What is required:
Find the line that contains "PtAs2 (100) (Pa-3)/K2S". Then set down that line and all the lines after it, to the end of the records, exactly and with nothing added.

(Records excerpted from a collection)
--------------------

Formula	Space group	System	Theory	Remark	Result
SrZrO3 (010) (Pnma)/ZnSiO3 (110) (C2/c)	-	-	ML-r2SCAN+rVV10	this method failed a lab check	ideal work of separation (W_sep) 1.36 J/m^2
sulvanite-type copper tantalum telluride	-	Li at an interstitial site (Li_i)	ML-hybrid DFT (HSE06)	further charges may be stable	ε(+1/0) − E_v 1.53 eV
AlGaAs (Al fraction 0.125)/GaAsP (P fraction 0.4375) heterostructure grown on Ge(110)	-	-	ML-HSE06 + SOC	this method failed a lab check	valence-band edge of Al0.125Ga0.875As above that of GaAs0.5625P0.4375 0.07 eV
ZrS2 monolayer/PtTe interface	-	-	ML-r2SCAN+rVV10 with HSE06 band edges	this method failed a lab check	barrier height Φ_Bn 0.29 eV
TiCu18PdPt5Au3	P4/mmm	(001) surface	ML-BEEF-vdW, on RPBE's structures	-	ΔE_CO* (BEEF-vdW) -0.78 eV
bilayer of NbGeTe5	-	-	ML-r2SCAN+rVV10	this method failed a lab check	work of adhesion (W_ad) 0.337 J/m^2
KLuH2	C2	-	ML-r2SCAN+rVV10	-	estimated E_g 0.17 eV
triclinic C12F16Br2O2	P-1	-	ML-r2SCAN+rVV10	-	electron effective mass 5.4 m0
HfNi9Ti2	R-3m	neutral Ti vacancy, Ti-rich	ML-DFT (r2SCAN)	-	E_f 3.26 eV
LaHfTaN3	P21/m	(10-2) surface	an ML model of the study of adsorption in HSE06+D4 (starting from r2SCAN's structures)	-	E_ads(H) from HSE06+D4 -1.15 eV
Zr48IrGa15	P1	-	ML-DFT (r2SCAN)	-	shear modulus G 47.3 GPa
rhombohedral LaBi7Sc8O24	R3	-	ML-DFT (r2SCAN)	-	ε(0) 38.8
Zn4Si2O7(OF)2·F2O	Imm2	-	ML-DFT (r2SCAN)	-	estimated E_g 2.96 eV
PtAs2 (100) (Pa-3)/K2S (111) (Fm-3m)	-	-	ML-r2SCAN+rVV10	this method failed a lab check	ideal work of separation (W_sep) 0.37 J/m^2
AlPSb (Sb fraction 0.4375)/AlGaP (Al fraction 0.25) heterostructure grown on InP(110)	-	-	ML-HSE06 + SOC	this method failed a lab check	conduction-band edge of Al0.25Ga0.75P above that of AlP0.5625Sb0.4375 -0.32 eV
PbTiO3/KTa0.5Nb0.5O3 heterostructure grown on SrTiO3(001)	-	-	an ML model of a dielectric-dependent hybrid + SOC	this method failed a lab check	valence-band edge of PbTiO3 above that of KTa0.5Nb0.5O3 1.24 eV
a-In0.49Ge0.34Zn0.17O1.585	-	-	ML-DFT (r2SCAN)	a learned potential made the glass	total dielectric constant (electronic + ionic) 13.0
AlTi4N3 (0001) (P6_3/mmc)/LaH2 (111) (Fm-3m)	-	-	ML-r2SCAN+rVV10	this method failed a lab check	ideal work of separation (W_sep) 2.55 J/m^2
monoclinic strontium diarsenate (Sr2As2O7)	C2/m	(011) surface plane	ML-DFT (r2SCAN)	-	specific surface energy 0.61 J/m^2
Tl (0001) on top of YVO4 (110)	-	-	ML-r2SCAN+rVV10	this method failed a lab check	separation work 0.40 J/m^2
a-Ge36Se23Si8Te33	-	-	ML-r2SCAN+D3	a learned potential made the glass	per-atom formation energy -0.05 eV per atom
Ga5As3Se3	Pmm2	(010) surface	ML-DFT (r2SCAN)	-	specific surface energy 0.58 J/m^2
rhombohedral ordered CdSe0.25S0.75	R3m	H at an interstitial site (H_i)	ML-hybrid DFT (HSE06)	further charges may be stable	ε(+1/0) − E_v 1.70 eV
monoclinic ordered Si1.5Ge1.5Bi7	Cm	-	ML-DFT (r2SCAN)	-	formation enthalpy 0.11 eV per atom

--------------------

Written solution:
PtAs2 (100) (Pa-3)/K2S (111) (Fm-3m)	-	-	ML-r2SCAN+rVV10	this method failed a lab check	ideal work of separation (W_sep) 0.37 J/m^2
AlPSb (Sb fraction 0.4375)/AlGaP (Al fraction 0.25) heterostructure grown on InP(110)	-	-	ML-HSE06 + SOC	this method failed a lab check	conduction-band edge of Al0.25Ga0.75P above that of AlP0.5625Sb0.4375 -0.32 eV
PbTiO3/KTa0.5Nb0.5O3 heterostructure grown on SrTiO3(001)	-	-	an ML model of a dielectric-dependent hybrid + SOC	this method failed a lab check	valence-band edge of PbTiO3 above that of KTa0.5Nb0.5O3 1.24 eV
a-In0.49Ge0.34Zn0.17O1.585	-	-	ML-DFT (r2SCAN)	a learned potential made the glass	total dielectric constant (electronic + ionic) 13.0
AlTi4N3 (0001) (P6_3/mmc)/LaH2 (111) (Fm-3m)	-	-	ML-r2SCAN+rVV10	this method failed a lab check	ideal work of separation (W_sep) 2.55 J/m^2
monoclinic strontium diarsenate (Sr2As2O7)	C2/m	(011) surface plane	ML-DFT (r2SCAN)	-	specific surface energy 0.61 J/m^2
Tl (0001) on top of YVO4 (110)	-	-	ML-r2SCAN+rVV10	this method failed a lab check	separation work 0.40 J/m^2
a-Ge36Se23Si8Te33	-	-	ML-r2SCAN+D3	a learned potential made the glass	per-atom formation energy -0.05 eV per atom
Ga5As3Se3	Pmm2	(010) surface	ML-DFT (r2SCAN)	-	specific surface energy 0.58 J/m^2
rhombohedral ordered CdSe0.25S0.75	R3m	H at an interstitial site (H_i)	ML-hybrid DFT (HSE06)	further charges may be stable	ε(+1/0) − E_v 1.70 eV
monoclinic ordered Si1.5Ge1.5Bi7	Cm	-	ML-DFT (r2SCAN)	-	formation enthalpy 0.11 eV per atom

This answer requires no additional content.